**Required work**
Go through the entries below and print, exactly, the lines starting at the one with "Mo 1.273 1.096 27.374" and ending at the one with "B 2.002 6.934 29.131", keeping both ends and no others.

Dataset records

#####

Relaxed structures: I41/amd MoB(001) on Cmcm HfSi2(010)

5 cells of MoB(001) on 4 of HfSi2(010), with [120] along [001]; the film is strained by +4.8% and +4.5% in the plane and −2.8% along its normal. The learned potential PET-MAD placed the film on the substrate, for up to three pairs of terminations. DFT then relaxed up to 6 Å on each side of the interface, with the rest of the substrate held and the rest of the film rigid, and the same atoms of each slab alone.

The interface (30 B, 16 Hf, 30 Mo and 32 Si atoms), relaxed in r2SCAN+rVV10:
108
Lattice="7.2765 0 0 0 7.299 0 0 0 38.4" pbc="T T F"
Si 2.729 0.003 6.59
Si 6.367 0.003 6.59
Si 0.906 1.823 6.582
Si 4.544 1.823 6.582
Si 2.729 3.653 6.59
Si 6.367 3.653 6.59
Si 0.906 5.472 6.582
Si 4.544 5.472 6.582
Hf 2.728 1.822 8.736
Hf 6.366 1.822 8.736
Hf 2.728 5.472 8.736
Hf 6.366 5.472 8.736
Si 0.909 3.647 9.396
Si 4.547 3.647 9.396
Si 0.909 7.297 9.396
Si 4.547 7.297 9.396
Si 2.729 0 10.974
Si 6.367 0 10.974
Si 2.729 3.65 10.974
Si 6.367 3.65 10.974
Hf 0.91 1.825 11.732
Hf 4.548 1.825 11.732
Hf 0.91 5.474 11.732
Hf 4.548 5.474 11.732
Si 0.91 0 13.832
Si 4.548 0 13.832
Si 2.729 1.825 13.834
Si 6.367 1.825 13.834
Si 0.91 3.65 13.832
Si 4.548 3.65 13.832
Si 2.729 5.474 13.834
Si 6.367 5.474 13.834
Hf 2.719 0.07 15.925
Hf 2.738 3.579 15.925
Hf 6.357 3.746 15.95
Hf 6.377 7.202 15.95
Si 0.734 1.839 16.811
Si 4.724 1.81 16.811
Si 1.071 5.462 16.881
Si 4.386 5.486 16.882
Si 2.729 1.825 18.047
Si 6.367 5.474 18.239
Hf 4.5 0.029 18.915
Hf 0.926 0.058 18.909
Hf 0.959 3.62 18.915
Hf 4.531 3.592 18.909
Si 6.367 1.825 19.522
Si 2.729 5.475 19.504
B 2.728 1.826 20.614
B 7.074 0.392 21.049
B 5.658 3.259 21.049
B 1.293 4.769 21.036
B 4.163 6.181 21.036
Mo 6.366 5.475 21.249
Mo 4.859 1.147 21.502
Mo 0.598 2.504 21.502
Mo 3.404 3.969 21.491
Mo 2.053 6.98 21.491
Mo 7.106 0.344 23.284
Mo 2.728 1.826 23.259
Mo 5.626 3.307 23.284
Mo 1.254 4.74 23.281
Mo 4.202 6.21 23.281
B 4.917 1.105 23.925
B 0.54 2.547 23.925
B 3.445 4.024 23.922
B 6.366 5.475 23.886
B 2.011 6.926 23.922
B 2.728 5.475 24.948
B 1.272 1.095 24.956
B 4.184 2.557 24.956
B 7.087 4.019 24.964
B 5.645 6.931 24.964
Mo 3.455 0.369 25.624
Mo 6.366 1.825 25.633
Mo 2.001 3.282 25.625
Mo 4.908 4.748 25.629
Mo 0.548 6.202 25.629
Mo 1.273 1.096 27.374
Mo 4.183 2.556 27.374
Mo 7.094 4.016 27.374
Mo 2.728 5.476 27.374
Mo 5.638 6.935 27.374
B 3.455 0.364 28.031
B 6.366 1.824 28.031
B 2 3.284 28.031
B 4.911 4.744 28.031
B 0.545 6.204 28.031
B 4.912 1.094 29.131
B 0.546 2.554 29.131
B 3.457 4.014 29.131
B 6.367 5.474 29.131
B 2.002 6.934 29.131
Mo 7.096 0.364 29.697
Mo 2.73 1.824 29.697
Mo 5.641 3.284 29.697
Mo 1.275 4.744 29.697
Mo 4.186 6.204 29.697
Mo 4.915 1.097 31.564
Mo 0.549 2.556 31.564
Mo 3.459 4.016 31.564
Mo 6.37 5.476 31.564
Mo 2.004 6.936 31.564
B 7.098 0.369 31.884
B 2.732 1.829 31.884
B 5.643 3.289 31.884
B 1.277 4.748 31.884
B 4.188 6.208 31.884

The strained slab of I41/amd MoB(001) alone (30 B and 30 Mo atoms), relaxed in r2SCAN+rVV10:
60
Lattice="7.2765 0 0 0 7.299 0 0 0 24" pbc="T T F"
B 7.094 0.367 6.584
B 2.728 1.827 6.584
B 5.638 3.287 6.584
B 1.273 4.747 6.584
B 4.183 6.207 6.584
Mo 4.911 1.097 6.959
Mo 0.545 2.557 6.959
Mo 3.456 4.017 6.959
Mo 6.366 5.477 6.959
Mo 2 6.936 6.959
Mo 7.094 0.367 8.793
Mo 2.728 1.827 8.793
Mo 5.638 3.287 8.793
Mo 1.272 4.746 8.793
Mo 4.183 6.206 8.793
B 4.911 1.097 9.391
B 0.545 2.557 9.391
B 3.455 4.017 9.391
B 6.366 5.476 9.391
B 2 6.936 9.391
B 1.272 1.097 10.462
B 4.183 2.557 10.462
B 7.094 4.017 10.462
B 2.728 5.476 10.462
B 5.638 6.936 10.462
Mo 3.455 0.367 11.123
Mo 6.366 1.827 11.123
Mo 2 3.287 11.123
Mo 4.911 4.746 11.123
Mo 0.545 6.206 11.123
Mo 1.272 1.097 12.869
Mo 4.183 2.557 12.869
Mo 7.094 4.017 12.869
Mo 2.728 5.477 12.869
Mo 5.638 6.937 12.869
B 3.455 0.366 13.525
B 6.366 1.825 13.525
B 2 3.285 13.525
B 4.911 4.745 13.525
B 0.545 6.205 13.525
B 4.912 1.096 14.625
B 0.546 2.555 14.625
B 3.457 4.015 14.625
B 6.367 5.475 14.625
B 2.002 6.935 14.625
Mo 7.096 0.366 15.191
Mo 2.73 1.825 15.191
Mo 5.641 3.285 15.191
Mo 1.275 4.745 15.191
Mo 4.186 6.205 15.191
Mo 4.915 1.098 17.058
Mo 0.549 2.558 17.058
Mo 3.459 4.017 17.058
Mo 6.37 5.477 17.058
Mo 2.004 6.937 17.058
B 7.098 0.37 17.378
B 2.732 1.83 17.378
B 5.643 3.29 17.378
B 1.277 4.75 17.378
B 4.188 6.21 17.378

The interface (30 B, 16 Hf, 30 Mo and 32 Si atoms), relaxed in r2SCAN+rVV10:
108
Lattice="7.2765 0 0 0 7.299 0 0 0 38.4" pbc="T T F"
Si 2.727 1.825 6.554
Si 6.366 1.825 6.554
Si 2.727 5.474 6.554
Si 6.366 5.474 6.554
Hf 0.907 0 7.258
Hf 4.545 0 7.258
Hf 0.907 3.649 7.258
Hf 4.545 3.649 7.258
Si 2.725 0.003 9.331
Si 6.363 0.003 9.331
Si 0.908 1.827 9.325
Si 4.546 1.827 9.325
Si 2.725 3.652 9.331
Si 6.363 3.652 9.331
Si 0.908 5.477 9.325
Si 4.546 5.477 9.325
Hf 2.729 1.825 11.441
Hf 6.367 1.825 11.441
Hf 2.729 5.474 11.441
Hf 6.367 5.474 11.441
Si 0.91 0 12.199
Si 4.548 0 12.199
Si 0.91 3.65 12.199
Si 4.548 3.65 12.199
Si 2.729 0 13.752
Si 6.367 0 13.752
Si 2.729 3.65 13.752
Si 6.367 3.65 13.752
Hf 0.91 1.825 14.51
Hf 4.548 1.825 14.51
Hf 0.91 5.474 14.51
Hf 4.548 5.474 14.51
Si 0.909 0.001 16.625
Si 2.74 1.829 16.598
Si 0.909 3.651 16.639
Si 4.548 3.651 16.625
Si 6.356 5.474 16.598
Si 4.548 0.001 16.662
Si 6.366 1.831 16.663
Si 2.729 5.472 16.663
Hf 2.789 3.463 18.729
Hf 6.306 3.842 18.729
Hf 2.666 0.162 18.751
Hf 6.429 7.143 18.751
Si 0.694 1.899 19.492
Si 1.125 5.407 19.49
Si 4.866 1.817 19.586
Si 4.229 5.489 19.586
B 4.548 3.654 20.854
B 5.952 0.668 21.099
B 3.144 6.641 21.099
B 1.667 2.264 21.195
B 0.153 5.045 21.195
Mo 0.91 0.005 21.475
Mo 6.737 2.873 21.611
Mo 2.359 4.436 21.611
Mo 3.733 1.464 21.675
Mo 5.363 5.844 21.675
Mo 5.975 0.753 23.401
Mo 1.624 2.219 23.43
Mo 4.548 3.655 23.392
Mo 0.195 5.091 23.43
Mo 3.121 6.557 23.401
B 0.91 0.005 24.033
B 3.809 1.464 24.073
B 6.724 2.927 24.066
B 2.372 4.383 24.066
B 5.287 5.846 24.073
B 4.548 0.005 25.096
B 0.174 1.454 25.091
B 3.096 2.932 25.099
B 5.999 4.377 25.099
B 1.645 5.856 25.092
Mo 2.365 0.737 25.753
Mo 5.267 2.188 25.762
Mo 0.91 3.655 25.774
Mo 3.828 5.121 25.762
Mo 6.731 6.573 25.753
Mo 4.548 0.006 27.514
Mo 0.182 1.466 27.514
Mo 3.093 2.925 27.514
Mo 6.003 4.385 27.514
Mo 1.637 5.845 27.514
B 2.365 0.734 28.171
B 5.275 2.194 28.171
B 0.909 3.653 28.171
B 3.82 5.113 28.171
B 6.731 6.573 28.171
B 0.911 0.004 29.27
B 3.822 1.464 29.27
B 6.732 2.924 29.27
B 2.366 4.383 29.27
B 5.277 5.843 29.27
Mo 6.005 0.734 29.837
Mo 1.64 2.194 29.837
Mo 4.55 3.654 29.837
Mo 0.184 5.113 29.837
Mo 3.095 6.573 29.837
Mo 0.913 0.006 31.704
Mo 3.824 1.466 31.704
Mo 6.735 2.926 31.704
Mo 2.369 4.386 31.704
Mo 5.279 5.845 31.704
B 6.008 0.739 32.024
B 1.642 2.198 32.024
B 4.552 3.658 32.024
B 0.187 5.118 32.024
B 3.097 6.578 32.024

The interface (30 B, 16 Hf, 30 Mo and 32 Si atoms), relaxed in r2SCAN+rVV10:
108
Lattice="7.2765 0 0 0 7.299 0 0 0 38.4" pbc="T T F"
Hf 2.725 3.647 6.816
Hf 6.364 3.647 6.816
Hf 2.725 7.297 6.816
Hf 6.364 7.297 6.816
Si 0.906 1.823 7.022
Si 4.545 1.823 7.022
Si 0.906 5.472 7.022
Si 4.545 5.472 7.022
Si 2.728 1.821 8.809
Si 6.366 1.821 8.809
Si 2.728 5.471 8.809
Si 6.366 5.471 8.809
Hf 0.909 3.647 9.653
Hf 4.547 3.647 9.653
Hf 0.909 7.296 9.653
Hf 4.547 7.296 9.653
Si 2.729 0 11.727
Si 6.367 0 11.727
Si 0.91 1.825 11.725
Si 4.548 1.825 11.725
Si 2.729 3.65 11.727
Si 6.367 3.65 11.727
Si 0.91 5.474 11.725
Si 4.548 5.474 11.725
Hf 2.729 1.825 13.827
Hf 6.367 1.825 13.827
Hf 2.729 5.474 13.827
Hf 6.367 5.474 13.827
Si 0.909 0.001 14.548
Si 4.547 3.649 14.543
Si 4.548 0 14.569
Si 0.909 3.649 14.557
Si 2.724 0.012 16.112
Si 2.728 3.634 16.107
Si 6.367 3.67 16.108
Si 6.372 7.293 16.116
Hf 0.909 1.845 16.903
Hf 4.579 1.832 16.887
Hf 0.91 5.463 16.897
Hf 4.515 5.47 16.884
Si 4.549 0.002 18.834
Si 2.755 1.802 18.946
Si 0.905 3.658 18.932
Si 6.341 5.503 18.943
Si 6.378 1.761 18.993
Si 2.725 5.546 18.988
Si 4.544 3.645 19.194
Si 0.916 0 19.265
B 2.363 0.764 20.78
B 6.752 6.514 20.782
B 5.313 2.163 20.863
B 0.927 3.63 20.917
B 3.796 5.098 20.856
Mo 3.151 2.859 21.29
Mo 5.967 4.405 21.274
Mo 0.11 1.389 21.353
Mo 1.731 5.861 21.351
Mo 4.555 7.281 21.356
Mo 2.395 0.708 23.108
Mo 5.288 2.178 23.14
Mo 0.917 3.64 23.123
Mo 3.829 5.094 23.139
Mo 6.716 6.548 23.105
B 0.185 1.448 23.782
B 3.103 2.899 23.773
B 6.011 4.365 23.772
B 1.655 5.812 23.782
B 4.559 7.283 23.796
B 3.825 1.445 24.815
B 6.743 2.904 24.812
B 2.373 4.362 24.811
B 5.288 5.821 24.818
B 0.916 7.282 24.805
Mo 6.013 0.711 25.479
Mo 1.647 2.173 25.477
Mo 4.556 3.633 25.483
Mo 0.19 5.093 25.479
Mo 3.101 6.553 25.479
Mo 3.829 1.444 27.232
Mo 6.74 2.903 27.232
Mo 2.374 4.363 27.232
Mo 5.284 5.823 27.232
Mo 0.918 7.283 27.232
B 6.012 0.712 27.889
B 1.646 2.172 27.889
B 4.556 3.631 27.889
B 0.191 5.091 27.889
B 3.101 6.551 27.889
B 0.192 1.442 28.988
B 3.103 2.902 28.988
B 6.013 4.361 28.988
B 1.647 5.821 28.988
B 4.558 7.281 28.988
Mo 2.376 0.712 29.554
Mo 5.287 2.172 29.554
Mo 0.921 3.631 29.554
Mo 3.831 5.091 29.554
Mo 6.742 6.551 29.554
Mo 0.195 1.444 31.422
Mo 3.105 2.904 31.422
Mo 6.016 4.364 31.422
Mo 1.65 5.823 31.422
Mo 4.561 7.283 31.422
B 2.378 0.716 31.742
B 5.289 2.176 31.742
B 0.923 3.636 31.742
B 3.834 5.096 31.742
B 6.744 6.556 31.742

#####

**Your response**
Mo 1.273 1.096 27.374
Mo 4.183 2.556 27.374
Mo 7.094 4.016 27.374
Mo 2.728 5.476 27.374
Mo 5.638 6.935 27.374
B 3.455 0.364 28.031
B 6.366 1.824 28.031
B 2 3.284 28.031
B 4.911 4.744 28.031
B 0.545 6.204 28.031
B 4.912 1.094 29.131
B 0.546 2.554 29.131
B 3.457 4.014 29.131
B 6.367 5.474 29.131
B 2.002 6.934 29.131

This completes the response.